Reproduce exactly the lines that run from the start of the records below to the line with "La3Cr2C6; P63/m; r²SCAN; 0.00", inclusive.

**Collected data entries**
/---
Calculated properties

compound; space group; theory; net spin moment [μB/atom]
SnNpNa₂S₄; P2/m, no. 10; r²SCAN; 0.00
AlFeMoLi; F4̄3m, no. 216; r²SCAN; 0.00
CrGeON; P4/nmm, no. 129; r2SCAN+rVV10; 0.00
BaFe2Cl8; C2/c; r2SCAN+U+rVV10; 0.00
NiRh3Pt4; I4/mmm; r²SCAN; 0.56
Na3PaF7; Cm; r²SCAN; 0.09
PaBi₃Tl₃Se₈; R3̄m, no. 166; r2SCAN+rVV10; 0.00
MnSrF₄; Cmcm, no. 63; r2SCAN+U; 0.00
Ni₃Ba₂; P3̄m1, no. 164; r2SCAN+rVV10; 0.09
CsKNiC₄N₄; C2/c, no. 15; r²SCAN; 0.00
RuCoSb₄; P2/m, no. 10; r²SCAN; 0.00
Ti4VRh3; P4/mmm; r²SCAN; 0.00
Zn₂WTi₅; I4/mmm, no. 139; r²SCAN; 0.35
NpO₂F₂; R3̄m, no. 166; r2SCAN+rVV10; 0.00
InMnTlF₆; P3̄1c, no. 163; r2SCAN+U; 0.56
La3Cr2C6; P63/m; r²SCAN; 0.00
PuLiK₂Cl₆; P2₁/c, no. 14; r2SCAN+rVV10; 0.50
SnTiAu₂; P4/mmm, no. 123; r²SCAN; 0.00
TiFePt6; P4/mmm; r²SCAN; 0.00
Fe₅V₄Ta; P4/mmm, no. 123; r²SCAN; 0.47
CrTc2O8; C2/m; r2SCAN+rVV10; 0.00
Eu₂SiN₃; Cmce, no. 64; r²SCAN; 2.17
ZrMnRbSe₃; Cmcm, no. 63; r2SCAN+rVV10; 0.67
Zn₂Cu₃V; P4/mmm, no. 123; r²SCAN; 0.00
\---
**Written response**
Calculated properties

compound; space group; theory; net spin moment [μB/atom]
SnNpNa₂S₄; P2/m, no. 10; r²SCAN; 0.00
AlFeMoLi; F4̄3m, no. 216; r²SCAN; 0.00
CrGeON; P4/nmm, no. 129; r2SCAN+rVV10; 0.00
BaFe2Cl8; C2/c; r2SCAN+U+rVV10; 0.00
NiRh3Pt4; I4/mmm; r²SCAN; 0.56
Na3PaF7; Cm; r²SCAN; 0.09
PaBi₃Tl₃Se₈; R3̄m, no. 166; r2SCAN+rVV10; 0.00
MnSrF₄; Cmcm, no. 63; r2SCAN+U; 0.00
Ni₃Ba₂; P3̄m1, no. 164; r2SCAN+rVV10; 0.09
CsKNiC₄N₄; C2/c, no. 15; r²SCAN; 0.00
RuCoSb₄; P2/m, no. 10; r²SCAN; 0.00
Ti4VRh3; P4/mmm; r²SCAN; 0.00
Zn₂WTi₅; I4/mmm, no. 139; r²SCAN; 0.35
NpO₂F₂; R3̄m, no. 166; r2SCAN+rVV10; 0.00
InMnTlF₆; P3̄1c, no. 163; r2SCAN+U; 0.56
La3Cr2C6; P63/m; r²SCAN; 0.00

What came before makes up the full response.